▶ [What you should do]
Wherever the word "enthalpy" appears in a line of the data, that line should be copied.

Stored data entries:
DFT results

formula & symmetry & case & functional & remark & result \\
\hline
F-terminated α-cristobalite SiO₂(101) (4.9 F nm⁻²) & - & etch step (*O)SiF3 + HF(g) + HF(g) → *OH + HF(g) + SiF4(g) (HF breaking the last Si-O back bond, with a second HF as the proton's relay; once the site has reacted with 2 HF), simulation box with 1.63 nm² in-plane area & HSE06-D3(BJ)//r²SCAN+rVV10 with a ωB97M-V cluster correction & not checked against measurements & reaction energy ΔE_r (free reactants → free products) -0.04 eV; adsorbed product complex energy with respect to the isolated reactants -0.68 eV; E(both gaseous products desorbed) − E(both adsorbed) 0.64 eV \\
amorphous oxide of In and Ga in the atomic ratio 1:1 & - & O atom (bonded to 3 In; to 4 In without the defect; 3.94 Å from the defect) at interstitial H (charge -1; as a hydroxyl; nearest metals In at 2.7 Å, In at 2.7 Å, Ga at 2.9 Å, In at 3.0 Å and In at 3.0 Å) & LAK on r²SCAN geometries & such values missed their lab check; a learned potential made the glass; metals trap two of the electrons, and in HSE06 such forms are almost never as stable as charge +1; the sign means little, as η is near 1 & electric quadrupole coupling constant C_Q of the O-17 nucleus -2.91 MHz \\
the second transition state in the aqueous cleavage of the Si-N bond of Si(OH)3-NHBH2 (a cluster model of SiBN) by water & - & 3 further explicit waters, in pure water, associative path; at this point: Si-N breaks and H transfer & ωB97M-V/SMD//B3LYP-D4 & - & Si-N Wiberg bond order (bond to the leaving group) 0.47; charge of the central Si in Knizia's intrinsic atomic orbital scheme 1.85 e; charge of the departing N atom in the intrinsic atomic orbital basis -0.92 e \\
bare (0001)-oriented ruthenium surface & - & C atom (bonded to O, and to Ru of the surface) of intact adsorbed CO, coverage = 0.99/nm2 & PBEsol ΔSCF on r²SCAN+rVV10 geometries & - & C 1s binding energy (referenced to the Fermi level, calibrated to one measured line) 285.64 eV \\
CH₂OH(ads) → CHOH(ads) + H(ads) on the Mo(110) surface & - & - & optB88-vdW//rev-vdW-DF2 & the same calculation in rev-vdW-DF2 missed its lab check & activation energy from the adsorbed reactant 0.66 eV \\
4H-silicon carbide & - & In substituting for Si (In_Si), 4H, hex. Si site, net charge -1, 1E+20 defects/cc, excl. free-carrier scattering, orientation avg. & PBEsol (partly with r²SCAN force constants) + T-matrix and Boltzmann transport & the same calculation in r2SCAN missed its lab check on dopants that give free carriers; from a small supercell, whose images affect the defect strongly & lattice thermal conductivity at 300 K with defect scattering from the mass difference only 164 W m-1 K-1 \\
Rb–Cd pair (neutral atoms, isolated) & - & lowest-energy electronic solution found, classical scattering integral over the repulsive part of the pair potential, energy as E_CM & scalar-relativistic PBE0 & not checked against measurements & MTCS at 100 eV 5.02 Å²; MTCS at 300 eV 3.13 Å²; MTCS at 1000 eV 1.77 Å²; MTCS at 3000 eV 0.924 Å² \\
[Ru(C₂O₄)₂(H₂O)₂]- (solvent: water) & - & octahedral, doublet, ligand bound by 4 carboxyl O; ligand, in any protonation state: oxalate & B3LYP-D4/C-PCM with no outer waters & - & shortest Ru–O(carboxyl) bond length 2.011 Å; Ru–O(ligand carboxyl) bond length (max.) 2.049 Å; Ru–O distance to the aqua ligand 2.096 Å \\
m-HfO₂ (100) slab in vacuum (P21/c, 12 cation layers) & - & bare surfaces & r²SCAN+rVV10 & not checked against measurements & ⟨d_bond⟩ in cation layer 1 from the surface (both faces averaged) 2.074 Å; ⟨d_bond⟩ in cation layer 2 from the surface (both faces averaged) 2.121 Å; ⟨d_bond⟩ in cation layer 3 from the surface (both faces averaged) 2.126 Å; ⟨d_bond⟩ in cation layer 4 from the surface (both faces averaged) 2.125 Å; ⟨d_bond⟩ in cation layer 5 from the surface (both faces averaged) 2.125 Å; ⟨d_bond⟩ in cation layer 6 from the surface (both faces averaged) 2.125 Å \\
Sc2Os5B4 & Pbam & r2SCAN structure, axes c < a < b & LAK + Boltzmann transport with a constant relaxation time & the same calculation in r2SCAN missed its lab check on Hall coefficients for a constant mean free path; so anisotropic that a polycrystal's value can lie far from the mean & 295 K ordinary Hall coeff. (low field, B along a, − for electrons, + for holes) 7.38 ×10⁻¹⁰ m³/C; 295 K ordinary Hall coeff. (low field, B along b, − for electrons, + for holes) -45.8 ×10⁻¹⁰ m³/C; low-field ordinary Hall coefficient R_H at 295 K for B ∥ c -21.8 ×10⁻¹⁰ m³/C; orientationally averaged weak-field ordinary Hall coefficient at 295 K -20.1 ×10⁻¹⁰ m³/C \\
protonolysis reaction GeCl₄(g) + CH₃OH(g) → GeCl₃OCH₃(g) + HCl(g) & - & - & PBE0-D3(BJ)//ωB97X-D3(BJ) & - & reaction enthalpy ΔH_r (298 K) 21.2 kJ/mol \\
the reaction PF* → F* + P* on Ni/Si-terminated NiSi(111) & - & - & harmonic transition-state theory on optB88-vdW//rev-vdW-DF2 & the same calculation in rev-vdW-DF2 missed its lab check on barriers & log10(k_f/s⁻¹) at 200 °C 8.8; log10(k_f/s⁻¹) at 300 °C 9.4; log10(k_f/s⁻¹) at 400 °C 9.9; lg(k_rev/s⁻¹) at 300 °C, site-normalised, unit coverages -5.8 \\
N on O's site in amorphous In-Zn oxide (In:Zn = 5:1) & - & at an O site originally bonded to In at 2.04 Å, In at 2.07 Å, In at 2.11 Å, Fermi level at the conduction band minimum, against ½N2 and ½O2 & DD-PBE0 & a learned potential made the glass; not checked against measurements, and a related check on crystals missed; one site in one model & E_f (q = +1) 4.91 eV; E_f (q = -1) 4.57 eV \\
gas-phase reaction SiH3(NEtMe) → SiH3(NHMe) + C2H4 & - & - & PBE0-D3(BJ) & not checked against measurements & ΔrH(298 K) 90.7 kJ/mol; ΔS of reaction at T = 298 K and p = 1 bar 164 J/(mol K) \\
Al3Sc & Pm-3m & B trapped at a vacancy of Al, B next to 4 Al and 4 Sc, including the vacancy's formation, B taken from α-rhombohedral B, removed Al referred to the pure element & PBEsol on rescaled r²SCAN geometries & not checked against measurements & solution energy without ZPE correction 2.29 eV \\
CH₂CCHCH(ads) → CH₂CCHC(ads) + H(ads) on the Ir(111) surface & - & - & RPBE//rev-vdW-DF2 & not checked against measurements & ΔE_rxn (species adsorbed separately) 0.04 eV \\
gas-phase reaction ZnCl(NHEt) → ZnCl(NH2) + C2H4 & - & - & CCSD(T)//PBE0-D3(BJ) & not checked against measurements & enthalpy of activation at 298 K (one step) 270.9 kJ/mol \\
Ne–Zn pair (neutral atoms, isolated) & - & lowest-energy state found, zero impact parameter, as a function of c.m. collision energy & scalar-relativistic PBE0 & not checked against measurements & distance of closest approach at 1000 eV 0.4179 Å; distance of closest approach at 3000 eV 0.2741 Å \\
Mn–Sn pair (neutral atoms, isolated) & - & lowest-energy spin-unrestricted solution found & scalar-relativistic r²SCAN & - & net number of unpaired spins at a separation of 0.8 Å 1; net number of unpaired spins at a separation of 1 Å 5; net number of unpaired spins at a separation of 1.2 Å 3; net number of unpaired spins at a separation of 1.5 Å 5; net number of unpaired spins at a separation of 1.6 Å 5 \\
rutile TiO₂ with 2 N_O + 1 V_O per 16 f.u. & - & lowest-energy config. found, zero-stress cell, s.g. Cm, ideal-rutile axes a ≤ b, monodomain, const. strain, 0 K & DFT (LDA) & the same calculation in r2SCAN+rVV10 missed its lab check; the cell is polar, so this may be a frozen ferroelectric's response; undoped rutile TiO2 comes out much too soft & smallest principal static dielectric constant ε_s,min 110; principal static dielectric constant ε_2 (ε_1 ≤ ε_2 ≤ ε_3) 194; max. principal static k-value 369 \\
amorphous LaAlO3 & - & reaction La-O + NH3 → La-NH2 + H-O of one molecule with one La-O bond, at one 2.59 Å bond picked as typical, with the attacked La bonded to 7 O, and the leaving O to 1 Al and 3 La at angles of 92°, 99° and 102° to the bond, with the molecule beside it, before it reacts & r²SCAN+rVV10 & a learned potential made the glass; other bonds change too & La–O distance (attacked atom to leaving atom) 2.60 Å; interatomic distance from the attacked La center to the N of the reacting molecule 2.62 Å; internuclear distance r from the transferred H to the N of the attacking molecule 1.03 Å; interatomic distance between the departing O and the migrating H 4.33 Å \\
Al(C2H5)(EtCp) adsorbed on Al-terminated RuAl(100) & - & - & rev-vdW-DF2 & - & net Bader charge of the adsorbate -1.06 e; ΔΦ_ads at an area of 1.61 nm² per adsorbate -0.07 eV; highest unscaled harmonic adsorbate frequency ω_max 3054 cm^-1 \\
polar orthorhombic (Pca21) Hf₀.₅Zr₀.₅O₂ with Sc on 12.5% of the cation sites and compensating vacancies on 3.12% of the O sites & - & σ = 0, Hf₁₄Zr₁₄Sc₄O₆₂ SQS (one configuration), monodomain, direction 1 = longest axis, direction 3 = +P defined from the fluorite structure & r²SCAN+rVV10 & functionals disagree widely & frozen-ion piezoelectric stress coefficient e33 0.50 C/m²; ionic contribution to the piezoelectric coefficient e33 -0.55 C/m² \\
polar orthorhombic (Pca21) Hf₀.₅Zr₀.₅O₂ with Y on 12.5% of the cation sites and compensating vacancies on 3.12% of the O sites & - & stress-free, one Hf₁₄Zr₁₄Y₄O₆₂ SQS, homogeneous ferroelectric reversal, oxygen shifting across the cation planes via the Pbcm phase & DFT-r2SCAN & the same calculation in r2SCAN+rVV10 missed its lab check; real films switch at far lower fields & intrinsic E_c from the steepest slope of the path (forward) 22.1 MV/cm; intrinsic coercive field from max. dE/dP along the path, backward switching 29.7 MV/cm \\
zirconium diboride & P6/mmm & diffusion of interstitial H & DFT-r2SCAN & not checked against measurements & E_m in the (001) plane (w/o ZPE) 0.50 eV; migration energy E_m within the (001) plane including zero-point energy 0.46 eV \\
oxidation of the germanium model compound Ge(GeH₃)F₂–GeH₃ at its Ge–Ge bond with AcOOH in water & - & 3 extra explicit H2O, [etchant] = 1 M, multistep oxidation pathway & LC-ωPBE-D3(BJ)/SMD//B3LYP-D4 & this method missed its lab check; ωB97M-V's barriers for Ge and SiGe are far above those from measured etch rates & effective activation Gibbs energy at 25 °C (maximum rise above the lowest preceding minimum, reactants included) 131.9 kJ/mol; log10 of the per-bond transition state theory rate in s⁻¹ at 25 °C in 1 M etchant -10.3 \\
Ru(0001), with a full layer of H in fcc hollows versus amorphous SiO2 with 4.1 OH per nm² & - & initial uptake of HfCl4 after the inhibitor (dimethylamino)trimethylsilane (100 Pa; a layer with a one-molecule gap in each cell wherever it stays), P_prec = 10 Pa & transition-state theory on r²SCAN+rVV10 (no better than guessing on published processes) & this method missed its lab check on sticking probabilities; first steps on ideal surfaces, not a film's selectivity; one patch of a glass that a learned potential made; the limits are for a further step that takes 1 s or no time; the slab has a lower form; this approach missed its lab check on selectivity; uptake on SiO2 may be too high & lower limit of log10 of the uptake rate on H-covered Ru over that on SiO2 (150 °C) -13.8; lower limit of log10 of the uptake rate on H-covered Ru over that on SiO2 (250 °C) -13.6; upper limit of log10 of the uptake rate on H-covered Ru over that on SiO2 (150 °C) -9.5; upper limit of log10 of the uptake rate on H-covered Ru over that on SiO2 (250 °C) -7.7 \\
gas-phase abstraction pathway from MoO₂Br₂ + SiCl₃ to MoO₂Br + SiBrCl₃ & - & - & transition-state theory with Eckart tunneling on ωB97M-V//ωB97X-D3(BJ) & not checked against measurements; overstated, as the saddle lies below the reactants & log₁₀ of the second-order rate constant (cm³ molecule⁻¹ s⁻¹) in the infinite-pressure limit at 100 °C -13.6; log₁₀ of the second-order rate constant (cm³ molecule⁻¹ s⁻¹) in the infinite-pressure limit at 200 °C -14.0; log₁₀ of the second-order rate constant (cm³ molecule⁻¹ s⁻¹) in the infinite-pressure limit at 300 °C -14.2; log₁₀ of the second-order rate constant (cm³ molecule⁻¹ s⁻¹) in the infinite-pressure limit at 400 °C -14.3 \\
wurtzite GaN with La on 8.33% of the cation sites & - & (0001) film at -2% biaxial strain, one quasi-random Ga44La4N48 cell & DFT-PBEsol & not checked against measurements & cell parameter a 3.188 Å; c-axis length 5.322 Å \\
gas-phase dissociative electron attachment e⁻ + MoF5(NHtBu) → MoF4(NHtBu) + F⁻ & - & - & r²SCAN-D4//ωB97X-D3(BJ) & not checked against measurements & thermodynamic threshold energy at 0 K 0.37 eV \\
one Ne atom on free-standing graphene with a six-atom hole (one ring) & - & - & RPBE-D3(0) on r²SCAN+rVV10 geometries & r2SCAN+rVV10 missed its lab check on the few such cases measured; partly strain, at r2SCAN+rVV10's lattice constant & saddle-point energy for passage through the sheet, referenced to the gas phase 0.173 eV; through-plane migration barrier (physisorbed state → TS) 0.218 eV \\
gaseous NiCl2(PH3) & - & name: dichloro(phosphine)nickel & r²SCAN-D4//ωB97X-D3(BJ) & the singlet is spin-contaminated, so the true gap may differ much & E(singlet) − E(triplet) 0.17 eV \\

▶ [Solution to the problem]
protonolysis reaction GeCl₄(g) + CH₃OH(g) → GeCl₃OCH₃(g) + HCl(g) & - & - & PBE0-D3(BJ)//ωB97X-D3(BJ) & - & reaction enthalpy ΔH_r (298 K) 21.2 kJ/mol \\
gas-phase reaction ZnCl(NHEt) → ZnCl(NH2) + C2H4 & - & - & CCSD(T)//PBE0-D3(BJ) & not checked against measurements & enthalpy of activation at 298 K (one step) 270.9 kJ/mol \\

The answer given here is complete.